[EXERCISE DIRECTIONS]
Exactly the lines from the line containing "Cl 5.397 8.174 13.005" through the last line of the entries below should appear in the answer, reproduced verbatim.
INPUT MATERIAL below:
Relaxed structures from a DFT study of these cases:
- a 2-atom Rh cluster on Si(100)-(2×1), with one Cl on each dimer atom
- a single Rh adatom on Si(100)-(2×1), with one Cl on each dimer atom
- a 3-atom Rh cluster on Si(100)-(2×1), with one Cl on each dimer atom

They can include metastable forms and reference structures, such as a clean host or a free molecule. Learned potentials proposed many of the starting structures, and made any amorphous part.

A slab (Cl8H16RhSi56), relaxed in r2SCAN+rVV10 with the first 32 atoms held:
81
Lattice="10.8715 0 0 0 10.8715 0 0 0 29.4" pbc="T T F"
H 0.806 0.807 2.004
H 6.24 0.805 2
H 1.913 1.914 2.004
H 7.35 1.915 2
H 3.524 3.525 2.004
H 8.958 3.523 2
H 4.631 4.632 2.004
H 10.068 4.633 2
H 0.804 6.241 2
H 6.241 6.242 2.004
H 1.914 7.351 2
H 7.349 7.35 2.004
H 3.522 8.959 2
H 8.959 8.96 2.004
H 4.632 10.069 2
H 10.066 10.068 2.004
Si 0 0.001 2.927
Si 5.436 0.001 2.927
Si 2.718 2.719 2.927
Si 8.154 2.719 2.927
Si 0 5.437 2.927
Si 5.436 5.437 2.927
Si 2.718 8.155 2.927
Si 8.154 8.155 2.927
Si 4.077 1.36 4.286
Si 9.513 1.36 4.286
Si 1.359 4.078 4.286
Si 6.795 4.078 4.286
Si 4.077 6.796 4.286
Si 9.513 6.796 4.286
Si 1.359 9.514 4.286
Si 6.795 9.514 4.286
Si 8.134 0.022 5.647
Si 10.855 2.734 5.639
Si 8.171 5.42 5.624
Si 5.421 8.171 5.638
Si 2.735 10.856 5.625
Si 5.468 2.687 5.677
Si 2.697 5.458 5.656
Si 0.014 8.142 5.658
Si 1.371 1.361 6.914
Si 4.077 4.078 6.944
Si 6.794 6.784 6.913
Si 9.504 9.523 6.949
Si 9.527 4.104 7.041
Si 4.05 9.498 7.04
Si 6.822 1.333 7.106
Si 1.356 6.799 7.091
Si 0.019 0.021 8.245
Si 8.133 8.136 8.244
Si 2.697 2.725 8.258
Si 5.43 5.458 8.257
Si 8.19 2.829 8.495
Si 10.863 5.44 8.502
Si 2.715 8.163 8.502
Si 5.325 10.837 8.493
Rh 7.37 0.784 9.541
Si 3.962 1.419 9.747
Si 9.656 1.385 9.687
Si 6.736 4.194 9.747
Si 9.423 6.869 9.739
Si 6.77 9.372 9.686
Si 1.287 9.604 9.739
Si 1.413 4.011 9.75
Si 4.146 6.743 9.75
Si 4.954 3.203 10.936
Si 3.237 4.92 10.948
Si 10.333 8.694 10.922
Si 2.19 0.516 10.997
Si 0.502 2.229 11.024
Si 7.64 5.967 10.997
Si 5.929 7.655 11.024
Si 8.633 10.402 11.031
Cl 10.852 8.174 12.847
Cl 5.459 2.697 12.867
Cl 10.862 2.754 12.941
Cl 2.748 5.409 12.888
Cl 8.163 5.443 12.917
Cl 5.402 8.166 12.941
Cl 2.711 10.863 12.917
Cl 8.293 10.742 13.029

A slab (Cl8H16RhSi56), relaxed in PBEsol with the first 32 atoms held:
81
Lattice="10.8715 0 0 0 10.8715 0 0 0 29.4" pbc="T T F"
H 0.806 0.807 2.004
H 6.24 0.805 2
H 1.913 1.914 2.004
H 7.35 1.915 2
H 3.524 3.525 2.004
H 8.958 3.523 2
H 4.631 4.632 2.004
H 10.068 4.633 2
H 0.804 6.241 2
H 6.241 6.242 2.004
H 1.914 7.351 2
H 7.349 7.35 2.004
H 3.522 8.959 2
H 8.959 8.96 2.004
H 4.632 10.069 2
H 10.066 10.068 2.004
Si 0 0.001 2.927
Si 5.436 0.001 2.927
Si 2.718 2.719 2.927
Si 8.154 2.719 2.927
Si 0 5.437 2.927
Si 5.436 5.437 2.927
Si 2.718 8.155 2.927
Si 8.154 8.155 2.927
Si 4.077 1.36 4.286
Si 9.513 1.36 4.286
Si 1.359 4.078 4.286
Si 6.795 4.078 4.286
Si 4.077 6.796 4.286
Si 9.513 6.796 4.286
Si 1.359 9.514 4.286
Si 6.795 9.514 4.286
Si 8.131 0.024 5.642
Si 10.857 2.732 5.635
Si 8.172 5.419 5.62
Si 5.423 8.169 5.635
Si 2.736 10.855 5.62
Si 5.467 2.688 5.675
Si 2.696 5.459 5.654
Si 0.011 8.144 5.657
Si 1.373 1.36 6.909
Si 4.076 4.079 6.941
Si 6.795 6.782 6.909
Si 9.5 9.527 6.948
Si 9.531 4.104 7.03
Si 4.051 9.495 7.03
Si 6.82 1.334 7.094
Si 1.354 6.8 7.085
Si 0.02 0.023 8.242
Si 8.132 8.135 8.242
Si 2.697 2.725 8.255
Si 5.43 5.458 8.255
Si 8.187 2.837 8.479
Si 10.862 5.438 8.492
Si 2.716 8.164 8.492
Si 5.318 10.839 8.479
Rh 7.363 0.791 9.487
Si 3.963 1.416 9.739
Si 9.653 1.391 9.674
Si 1.407 4.01 9.739
Si 6.739 4.192 9.74
Si 4.145 6.747 9.739
Si 9.424 6.864 9.729
Si 6.763 9.373 9.675
Si 1.291 9.603 9.729
Si 4.953 3.202 10.92
Si 3.24 4.915 10.926
Si 10.326 8.7 10.898
Si 2.184 0.518 10.985
Si 0.501 2.227 11.016
Si 7.637 5.971 10.985
Si 5.928 7.654 11.015
Si 8.626 10.4 10.991
Cl 10.818 8.209 12.84
Cl 2.697 0.001 12.913
Cl 0.009 2.745 12.943
Cl 5.43 2.725 12.869
Cl 2.756 5.398 12.872
Cl 8.153 5.459 12.913
Cl 5.409 8.145 12.943
Cl 8.28 10.745 12.99

A slab (Cl8H16RhSi56), relaxed in rev-vdW-DF2 with the first 32 atoms held:
81
Lattice="10.8715 0 0 0 10.8715 0 0 0 29.4" pbc="T T F"
H 0.806 0.807 2.004
H 6.24 0.805 2
H 1.913 1.914 2.004
H 7.35 1.915 2
H 3.524 3.525 2.004
H 8.958 3.523 2
H 4.631 4.632 2.004
H 10.068 4.633 2
H 0.804 6.241 2
H 6.241 6.242 2.004
H 1.914 7.351 2
H 7.349 7.35 2.004
H 3.522 8.959 2
H 8.959 8.96 2.004
H 4.632 10.069 2
H 10.066 10.068 2.004
Si 0 0.001 2.927
Si 5.436 0.001 2.927
Si 2.718 2.719 2.927
Si 8.154 2.719 2.927
Si 0 5.437 2.927
Si 5.436 5.437 2.927
Si 2.718 8.155 2.927
Si 8.154 8.155 2.927
Si 4.077 1.36 4.286
Si 9.513 1.36 4.286
Si 1.359 4.078 4.286
Si 6.795 4.078 4.286
Si 4.077 6.796 4.286
Si 9.513 6.796 4.286
Si 1.359 9.514 4.286
Si 6.795 9.514 4.286
Si 10.857 2.732 5.649
Si 8.17 5.421 5.634
Si 5.423 8.169 5.649
Si 2.734 10.856 5.634
Si 8.133 0.022 5.659
Si 5.466 2.689 5.686
Si 2.698 5.457 5.666
Si 0.012 8.143 5.669
Si 1.372 1.36 6.936
Si 6.795 6.783 6.935
Si 4.077 4.078 6.966
Si 9.502 9.524 6.973
Si 6.819 1.335 7.122
Si 9.531 4.107 7.054
Si 1.356 6.799 7.108
Si 4.048 9.495 7.053
Si 0.021 0.02 8.278
Si 2.699 2.724 8.289
Si 5.431 5.456 8.289
Si 8.135 8.133 8.278
Si 8.193 2.829 8.512
Si 10.865 5.438 8.529
Si 2.717 8.161 8.529
Si 5.325 10.834 8.512
Rh 7.373 0.781 9.596
Si 9.661 1.391 9.723
Si 6.764 9.366 9.722
Si 3.968 1.413 9.782
Si 1.412 4.011 9.789
Si 6.742 4.187 9.782
Si 4.145 6.743 9.789
Si 9.427 6.864 9.779
Si 1.292 9.6 9.779
Si 2.197 0.511 11.045
Si 4.962 3.193 10.981
Si 3.239 4.916 10.995
Si 7.644 5.958 11.045
Si 10.339 8.687 10.971
Si 0.504 2.228 11.076
Si 5.928 7.652 11.076
Si 8.634 10.397 11.095
Cl 5.471 2.684 12.926
Cl 2.741 5.415 12.945
Cl 0.004 8.152 12.903
Cl 10.853 2.759 13.004
Cl 8.176 5.426 12.975
Cl 5.397 8.174 13.005
Cl 2.728 10.85 12.975
Cl 8.294 10.736 13.108

A slab (Cl8H16Rh2Si56), relaxed in r2SCAN+rVV10 with the first 32 atoms held:
82
Lattice="10.8715 0 0 0 10.8715 0 0 0 29.4" pbc="T T F"
H 0.806 0.807 2.004
H 6.24 0.805 2
H 1.913 1.914 2.004
H 7.35 1.915 2
H 3.524 3.525 2.004
H 8.958 3.523 2
H 4.631 4.632 2.004
H 10.068 4.633 2
H 0.804 6.241 2
H 6.241 6.242 2.004
H 1.914 7.351 2
H 7.349 7.35 2.004
H 3.522 8.959 2
H 8.959 8.96 2.004
H 4.632 10.069 2
H 10.066 10.068 2.004
Si 0 0.001 2.927
Si 5.436 0.001 2.927
Si 2.718 2.719 2.927
Si 8.154 2.719 2.927
Si 0 5.437 2.927
Si 5.436 5.437 2.927
Si 2.718 8.155 2.927
Si 8.154 8.155 2.927
Si 4.077 1.36 4.286
Si 9.513 1.36 4.286
Si 1.359 4.078 4.286
Si 6.795 4.078 4.286
Si 4.077 6.796 4.286
Si 9.513 6.796 4.286
Si 1.359 9.514 4.286
Si 6.795 9.514 4.286
Si 8.112 0.038 5.624
Si 10.851 2.746 5.647
Si 2.721 5.442 5.645
Si 0.021 8.123 5.616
End of INPUT MATERIAL.
[FINISHED TASK]
Cl 5.397 8.174 13.005
Cl 2.728 10.85 12.975
Cl 8.294 10.736 13.108

A slab (Cl8H16Rh2Si56), relaxed in r2SCAN+rVV10 with the first 32 atoms held:
82
Lattice="10.8715 0 0 0 10.8715 0 0 0 29.4" pbc="T T F"
H 0.806 0.807 2.004
H 6.24 0.805 2
H 1.913 1.914 2.004
H 7.35 1.915 2
H 3.524 3.525 2.004
H 8.958 3.523 2
H 4.631 4.632 2.004
H 10.068 4.633 2
H 0.804 6.241 2
H 6.241 6.242 2.004
H 1.914 7.351 2
H 7.349 7.35 2.004
H 3.522 8.959 2
H 8.959 8.96 2.004
H 4.632 10.069 2
H 10.066 10.068 2.004
Si 0 0.001 2.927
Si 5.436 0.001 2.927
Si 2.718 2.719 2.927
Si 8.154 2.719 2.927
Si 0 5.437 2.927
Si 5.436 5.437 2.927
Si 2.718 8.155 2.927
Si 8.154 8.155 2.927
Si 4.077 1.36 4.286
Si 9.513 1.36 4.286
Si 1.359 4.078 4.286
Si 6.795 4.078 4.286
Si 4.077 6.796 4.286
Si 9.513 6.796 4.286
Si 1.359 9.514 4.286
Si 6.795 9.514 4.286
Si 8.112 0.038 5.624
Si 10.851 2.746 5.647
Si 2.721 5.442 5.645
Si 0.021 8.123 5.616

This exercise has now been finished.